→ **Problem**
Set down exactly the lines in the records below that run from the line with "Computed values" to the line with "[optB88-vdW] Zr4GeP2 (P21/m), neutral", inclusive, and nothing more.

→ **Dataset entries**
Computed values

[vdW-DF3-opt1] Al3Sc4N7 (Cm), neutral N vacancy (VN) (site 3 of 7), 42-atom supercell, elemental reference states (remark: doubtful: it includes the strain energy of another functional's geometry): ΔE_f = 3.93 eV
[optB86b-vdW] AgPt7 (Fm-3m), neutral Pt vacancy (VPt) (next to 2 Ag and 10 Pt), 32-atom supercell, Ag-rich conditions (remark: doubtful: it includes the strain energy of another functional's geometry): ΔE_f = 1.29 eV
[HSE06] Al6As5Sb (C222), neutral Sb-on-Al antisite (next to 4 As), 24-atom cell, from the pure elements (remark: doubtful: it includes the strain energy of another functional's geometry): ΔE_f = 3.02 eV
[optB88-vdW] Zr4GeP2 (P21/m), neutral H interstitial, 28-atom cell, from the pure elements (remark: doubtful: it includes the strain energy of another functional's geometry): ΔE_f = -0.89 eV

---

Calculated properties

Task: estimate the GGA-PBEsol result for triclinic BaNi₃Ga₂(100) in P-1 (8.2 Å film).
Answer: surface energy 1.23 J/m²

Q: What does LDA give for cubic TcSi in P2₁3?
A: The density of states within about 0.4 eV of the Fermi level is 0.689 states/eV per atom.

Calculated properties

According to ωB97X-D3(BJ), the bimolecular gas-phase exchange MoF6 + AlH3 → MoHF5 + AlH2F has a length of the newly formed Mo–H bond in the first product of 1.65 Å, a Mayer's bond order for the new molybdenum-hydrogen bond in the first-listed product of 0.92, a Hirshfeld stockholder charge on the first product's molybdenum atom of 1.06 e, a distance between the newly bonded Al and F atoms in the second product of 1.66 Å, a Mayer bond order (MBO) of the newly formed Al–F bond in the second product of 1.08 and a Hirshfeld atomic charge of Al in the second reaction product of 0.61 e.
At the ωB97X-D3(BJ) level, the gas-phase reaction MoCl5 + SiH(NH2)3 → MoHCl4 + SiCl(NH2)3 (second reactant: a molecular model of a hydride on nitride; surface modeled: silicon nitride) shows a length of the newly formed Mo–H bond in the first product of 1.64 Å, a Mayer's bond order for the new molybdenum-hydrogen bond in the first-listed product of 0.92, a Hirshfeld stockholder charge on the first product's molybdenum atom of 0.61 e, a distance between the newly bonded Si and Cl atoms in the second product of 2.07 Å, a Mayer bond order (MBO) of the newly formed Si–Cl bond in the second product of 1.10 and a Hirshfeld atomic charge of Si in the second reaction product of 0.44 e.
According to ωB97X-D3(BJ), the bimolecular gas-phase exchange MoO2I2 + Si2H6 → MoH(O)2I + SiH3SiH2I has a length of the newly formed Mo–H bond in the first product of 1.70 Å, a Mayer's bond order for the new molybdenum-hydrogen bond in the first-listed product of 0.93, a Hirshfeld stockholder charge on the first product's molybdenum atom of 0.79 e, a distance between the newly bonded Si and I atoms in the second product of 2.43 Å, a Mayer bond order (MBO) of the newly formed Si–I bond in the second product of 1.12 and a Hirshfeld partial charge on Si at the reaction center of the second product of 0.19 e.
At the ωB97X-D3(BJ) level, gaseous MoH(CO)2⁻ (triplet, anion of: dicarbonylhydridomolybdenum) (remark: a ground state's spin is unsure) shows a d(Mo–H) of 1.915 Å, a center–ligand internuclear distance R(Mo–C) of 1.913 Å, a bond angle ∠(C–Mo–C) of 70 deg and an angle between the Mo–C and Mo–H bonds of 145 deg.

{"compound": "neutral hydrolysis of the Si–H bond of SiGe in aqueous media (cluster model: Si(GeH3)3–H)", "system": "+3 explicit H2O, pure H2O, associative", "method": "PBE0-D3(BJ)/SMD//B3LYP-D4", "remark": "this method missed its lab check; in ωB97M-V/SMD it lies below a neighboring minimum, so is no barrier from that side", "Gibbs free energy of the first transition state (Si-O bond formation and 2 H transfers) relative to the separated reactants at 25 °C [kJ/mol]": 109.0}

* * *

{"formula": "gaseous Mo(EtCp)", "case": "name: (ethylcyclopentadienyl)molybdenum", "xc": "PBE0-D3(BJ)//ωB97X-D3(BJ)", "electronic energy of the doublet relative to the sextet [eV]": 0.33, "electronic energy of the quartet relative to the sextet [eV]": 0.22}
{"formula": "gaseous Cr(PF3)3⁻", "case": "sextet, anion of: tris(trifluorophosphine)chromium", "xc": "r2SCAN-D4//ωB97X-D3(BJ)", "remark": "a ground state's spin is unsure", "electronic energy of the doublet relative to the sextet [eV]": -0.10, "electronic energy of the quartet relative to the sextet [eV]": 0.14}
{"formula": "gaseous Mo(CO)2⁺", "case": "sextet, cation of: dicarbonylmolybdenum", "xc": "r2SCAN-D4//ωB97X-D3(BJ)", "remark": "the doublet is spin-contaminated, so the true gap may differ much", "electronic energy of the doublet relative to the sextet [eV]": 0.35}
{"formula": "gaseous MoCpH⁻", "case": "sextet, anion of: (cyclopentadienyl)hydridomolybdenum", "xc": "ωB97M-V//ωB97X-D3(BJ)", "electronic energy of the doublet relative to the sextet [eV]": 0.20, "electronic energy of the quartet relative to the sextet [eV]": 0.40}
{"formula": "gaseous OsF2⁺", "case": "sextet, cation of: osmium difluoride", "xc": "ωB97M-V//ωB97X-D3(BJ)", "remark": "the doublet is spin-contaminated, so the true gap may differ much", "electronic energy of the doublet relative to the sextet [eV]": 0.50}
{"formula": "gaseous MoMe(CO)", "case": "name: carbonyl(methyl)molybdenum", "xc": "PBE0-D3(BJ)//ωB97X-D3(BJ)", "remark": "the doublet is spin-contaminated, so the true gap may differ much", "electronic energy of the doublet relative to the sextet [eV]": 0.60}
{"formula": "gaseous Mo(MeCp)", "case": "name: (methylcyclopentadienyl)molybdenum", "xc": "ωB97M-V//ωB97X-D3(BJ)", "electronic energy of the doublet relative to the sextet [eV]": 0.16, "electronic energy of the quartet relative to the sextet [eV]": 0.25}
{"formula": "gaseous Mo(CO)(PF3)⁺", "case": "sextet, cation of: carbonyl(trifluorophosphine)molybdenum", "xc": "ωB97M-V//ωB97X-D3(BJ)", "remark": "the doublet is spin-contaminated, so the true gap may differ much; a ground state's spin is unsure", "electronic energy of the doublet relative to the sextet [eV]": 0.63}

→ **Exercise solution**
Computed values

[vdW-DF3-opt1] Al3Sc4N7 (Cm), neutral N vacancy (VN) (site 3 of 7), 42-atom supercell, elemental reference states (remark: doubtful: it includes the strain energy of another functional's geometry): ΔE_f = 3.93 eV
[optB86b-vdW] AgPt7 (Fm-3m), neutral Pt vacancy (VPt) (next to 2 Ag and 10 Pt), 32-atom supercell, Ag-rich conditions (remark: doubtful: it includes the strain energy of another functional's geometry): ΔE_f = 1.29 eV
[HSE06] Al6As5Sb (C222), neutral Sb-on-Al antisite (next to 4 As), 24-atom cell, from the pure elements (remark: doubtful: it includes the strain energy of another functional's geometry): ΔE_f = 3.02 eV
[optB88-vdW] Zr4GeP2 (P21/m), neutral H interstitial, 28-atom cell, from the pure elements (remark: doubtful: it includes the strain energy of another functional's geometry): ΔE_f = -0.89 eV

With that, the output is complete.